- YOUR ASSIGNMENT -
All lines of the listing that contain "this" should be shown in full.
___ PROVIDED RECORDS ___
# Approximate values from a learned model

1. Sb2VRe3(10-17) surface (R-3m): ML-r2SCAN electron work function 4.41 eV
2. Nb(110) (Im-3m) deposited on GeTe(100) (Fm-3m): ML-r2SCAN+rVV10 (remark: this method failed a lab check) separation work 2.69 J/m²
3. Os(0001) bonded to Pd2Si(11−21): ML-r2SCAN+rVV10 (remark: this method failed a lab check) ideal work of separation (W_sep) 4.04 J/m²
4. ZnLa2BaSe5 (I4/mcm): ML-r2SCAN r2SCAN-BTE orientationally averaged lattice thermal conductivity at 300 K in the isotopically pure limit 0.91 W/m·K
5. Ca18Ag13Sn3Au2 (P4mm): ML-HSE06 estimated E_g 0.00 eV
6. Ta2NiCa3O9 (P-3m1): ML-HSE06 electronic part of the relative permittivity (ε_el) 4.09
7. CsAs2Se3 (Pnma), Sn_Se center, under the most favorable growth conditions for the defect: ML-r2SCAN+rVV10 with HSE06 band edges (remark: further charges may be stable) midgap formation energy 1.93 eV
8. Ca4P2O(110) (I4/mmm)/Cu2PbSe3(010) (Cc) heterojunction: ML-r2SCAN+rVV10 with HSE06 band edges ΔE_v (Ca4P2O relative to Cu2PbSe3) 0.01 eV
___
- PROBLEM SOLUTION -
2. Nb(110) (Im-3m) deposited on GeTe(100) (Fm-3m): ML-r2SCAN+rVV10 (remark: this method failed a lab check) separation work 2.69 J/m²
3. Os(0001) bonded to Pd2Si(11−21): ML-r2SCAN+rVV10 (remark: this method failed a lab check) ideal work of separation (W_sep) 4.04 J/m²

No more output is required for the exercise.